[Activity]: Search term "learned": copy each line of the records that contains it.

[Extracted information]:
hcp Sn (space group P63/mmc), (0001) surface, 5.3 Å film by HSE12 (remark: doubtful: it includes the strain energy of another functional's geometry) → surface energy γ 0.27 J m⁻² [expt.: Sn (I41/amd): mean surface energy 0.685 J/m² (at the melting point)]
Al3B2P4As(010) slab (space group Cm, monoclinic), thickness t = 3.6 Å by HISS+SOC (remark: doubtful: it includes the strain energy of another functional's geometry) → surface energy γ 0.74 J m⁻²
TaVO5(100) slab (space group P4/n, tetragonal), thickness t = 13.6 Å by MS1 (remark: doubtful: it includes the strain energy of another functional's geometry) → surface energy γ 0.69 J m⁻²
LiCdBO3(110) slab (space group P-1, triclinic), thickness t = 8.8 Å by PBEsol → surface energy γ 0.96 J m⁻²
SrNiAl2 (space group R3m), (11-20) surface, 4.2 Å film by r2SCAN+rVV10 → surface energy γ 1.19 J m⁻²
CoAsTe(001) slab (space group P213, cubic), thickness t = 14.8 Å by PBEsol → surface energy γ 1.02 J m⁻²
RbCdGeAs2 (space group P-1), (010) surface, 15.6 Å film by LDA (remark: doubtful: it includes the strain energy of another functional's geometry) → surface energy γ 0.36 J m⁻²
MnNi2Zn(110) slab (space group Fm-3m, cubic), thickness t = 8.0 Å by HISS (remark: doubtful: it includes the strain energy of another functional's geometry) → surface energy γ 1.63 J m⁻²
MoCr4(100) slab (space group I4/m, tetragonal), thickness t = 9.7 Å by r2SCAN+rVV10 (remark: doubtful: it includes the strain energy of another functional's geometry) → surface energy γ 3.69 J m⁻²
ordered Cd0.5Zn0.5S(100) slab (space group P-4m2, tetragonal), thickness t = 9.8 Å by r2SCAN → surface energy γ 0.49 J m⁻²
FePd2Cu(110) slab (space group P4/mmm, tetragonal), thickness t = 3.8 Å by optPBE-vdW (remark: doubtful: it includes the strain energy of another functional's geometry) → surface energy γ 1.69 J m⁻²
Cs2Rh2NiS4 (space group Fmmm), (110) surface, 7.6 Å film by r2SCAN → surface energy γ 0.86 J m⁻²
Sc4SnBiN2(11-20) slab (space group P-6m2, hexagonal), thickness t = 8.3 Å by HSE06 (remark: doubtful: it includes the strain energy of another functional's geometry) → surface energy γ 1.25 J m⁻²
BaPtGa3(100) slab (space group I4mm, tetragonal), thickness t = 6.7 Å by r2SCAN+D3(BJ)+SOC (remark: doubtful: it includes the strain energy of another functional's geometry) → surface energy γ 1.06 J m⁻²
Sc4BBr3Cl2 (space group C2/m), (010) surface, 3.6 Å film by MACE-MPA-0 (machine-learned potential) → surface energy γ 0.64 J m⁻²
Gd2CoAl4Ge2(101) slab (space group I4/mmm, tetragonal), thickness t = 8.0 Å by vdW-DF2 (remark: doubtful: it includes the strain energy of another functional's geometry) → surface energy γ 1.04 J m⁻²
BaBiS2F(100) slab (space group P4/nmm, tetragonal), thickness t = 8.4 Å by vdW-DF3-opt1 (remark: doubtful: it includes the strain energy of another functional's geometry) → surface energy γ 0.50 J m⁻²
RhAsS(010) slab (space group Pca21, orthorhombic), thickness t = 17.3 Å by HSE06 → surface energy γ 1.60 J m⁻²
TaFeGe(11-20) slab (space group P63mc, hexagonal), thickness t = 6.1 Å by PBEsol (remark: doubtful) → surface energy γ 2.42 J m⁻²
ordered Sn0.5Ge0.25Si0.25O2(100) slab (space group Imm2, orthorhombic), thickness t = 9.7 Å by HSEsol (remark: doubtful: it includes the strain energy of another functional's geometry) → surface energy γ 1.12 J m⁻²
Mg2Ge(10-10) slab (space group P-62m, hexagonal), thickness t = 18.5 Å by PBEsol → surface energy γ 0.91 J m⁻²
BaMg3Ga2(110) slab (space group C2/m, monoclinic), thickness t = 8.8 Å by MS1 (remark: doubtful: it includes the strain energy of another functional's geometry) → surface energy γ 0.84 J m⁻²
ZrTa5Mo6 (space group Immm), (001) surface, 6.8 Å film by HSE06 (remark: doubtful: it includes the strain energy of another functional's geometry) → surface energy γ 3.04 J m⁻²
Ba4TeI4(110) slab (space group C2/m, monoclinic), thickness t = 9.2 Å by PBEsol → surface energy γ 0.44 J m⁻²
MgPd2(001) slab (space group Pnma, orthorhombic), thickness t = 12.2 Å by HISS (remark: doubtful: it includes the strain energy of another functional's geometry) → surface energy γ 1.45 J m⁻²
WMo3C4 (space group Pmn21), (100) surface, 4.3 Å film by PET-OMAD-S (machine-learned potential) → surface energy γ 3.74 J m⁻²
TaPdZn2 (space group P4/mmm), (110) surface, 8.1 Å film by HSE12 (remark: doubtful: it includes the strain energy of another functional's geometry) → surface energy γ 1.82 J m⁻²
YAgSnTe3 (space group P21/m), (110) surface, 7.6 Å film by PBEsol → surface energy γ 0.39 J m⁻²
CaZnSbH(11-20) slab (space group R3m, rhombohedral), thickness t = 8.6 Å by mBEEF (remark: doubtful: it includes the strain energy of another functional's geometry) → surface energy γ 0.48 J m⁻²
antifluorite Rb2O (space group Fm-3m), (110) surface, 19.0 Å film by TM (remark: doubtful: it includes the strain energy of another functional's geometry) → surface energy γ 0.34 J m⁻²
NbW4 (space group C2/m), (100) surface, 6.5 Å film by r2SCAN → surface energy γ 3.87 J m⁻²
ordered MgZr0.5Ti0.5(110) slab (space group P4mm, tetragonal), thickness t = 4.2 Å by PBEsol → surface energy γ 1.27 J m⁻²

[Output for this exercise]:
Sc4BBr3Cl2 (space group C2/m), (010) surface, 3.6 Å film by MACE-MPA-0 (machine-learned potential) → surface energy γ 0.64 J m⁻²
WMo3C4 (space group Pmn21), (100) surface, 4.3 Å film by PET-OMAD-S (machine-learned potential) → surface energy γ 3.74 J m⁻²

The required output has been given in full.